■ Assigned task ■
Pull out every line from the listing that has the word "check".

■ Source data ■
──────────────────────────────

Simulation summary

Crystal; Symmetry; Case; Method; Remark; Result
aqueous-phase attack of H2O on the oxide of SiGe (modeled by the Ge(OH)2F-OSiH3 cluster) with rupture of the Ge–O bond; -; associative mechanism, in pure water, 3 extra water molecules treated explicitly; PBE0-D3(BJ)/SMD//B3LYP-D4; this method missed its lab check; "ΔG(separated reactants → reactant complex) at 25 °C 6.3 kJ mol⁻¹; G_rel of the 1st TS (forming Ge–O bond, 25 °C, zero at separated reactants) 19.0 kJ mol⁻¹; free-energy difference at 25 °C (first intermediate, an adduct, minus separated reactants) -0.2 kJ mol⁻¹; ΔG(separated reactants → adduct Int2) at 25 °C 13.7 kJ mol⁻¹; Gibbs energy ΔG at 25 °C of the third intermediate (an adduct) referenced to infinitely separated reactants 17.1 kJ mol⁻¹; Gibbs free energy of the fourth transition state (Ge-O bond cleavage) relative to the separated reactants at 25 °C 25.1 kJ mol⁻¹"
low-density amorphous InGaZnO4 (5.24 g/cm³); -; "O atom (bonded to 1 In and 2 Ga; 3.11 Å from the defect) (the higher in coupling of 2 such) at an O vacancy (charge 0; the missing O was bonded to 2 In and 1 Ga; nearest metals In at 2.4 Å, In at 2.5 Å, Ga at 3.1 Å, Ga at 3.4 Å and In at 3.5 Å)"; LAK on r²SCAN geometries; "such values missed their lab check; a learned potential made the glass"; ¹⁷O quadrupole coupling C_Q (eQV_zz/h) 5.02 MHz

──────────────────────────────

■ Written solution ■
aqueous-phase attack of H2O on the oxide of SiGe (modeled by the Ge(OH)2F-OSiH3 cluster) with rupture of the Ge–O bond; -; associative mechanism, in pure water, 3 extra water molecules treated explicitly; PBE0-D3(BJ)/SMD//B3LYP-D4; this method missed its lab check; "ΔG(separated reactants → reactant complex) at 25 °C 6.3 kJ mol⁻¹; G_rel of the 1st TS (forming Ge–O bond, 25 °C, zero at separated reactants) 19.0 kJ mol⁻¹; free-energy difference at 25 °C (first intermediate, an adduct, minus separated reactants) -0.2 kJ mol⁻¹; ΔG(separated reactants → adduct Int2) at 25 °C 13.7 kJ mol⁻¹; Gibbs energy ΔG at 25 °C of the third intermediate (an adduct) referenced to infinitely separated reactants 17.1 kJ mol⁻¹; Gibbs free energy of the fourth transition state (Ge-O bond cleavage) relative to the separated reactants at 25 °C 25.1 kJ mol⁻¹"
low-density amorphous InGaZnO4 (5.24 g/cm³); -; "O atom (bonded to 1 In and 2 Ga; 3.11 Å from the defect) (the higher in coupling of 2 such) at an O vacancy (charge 0; the missing O was bonded to 2 In and 1 Ga; nearest metals In at 2.4 Å, In at 2.5 Å, Ga at 3.1 Å, Ga at 3.4 Å and In at 3.5 Å)"; LAK on r²SCAN geometries; "such values missed their lab check; a learned potential made the glass"; ¹⁷O quadrupole coupling C_Q (eQV_zz/h) 5.02 MHz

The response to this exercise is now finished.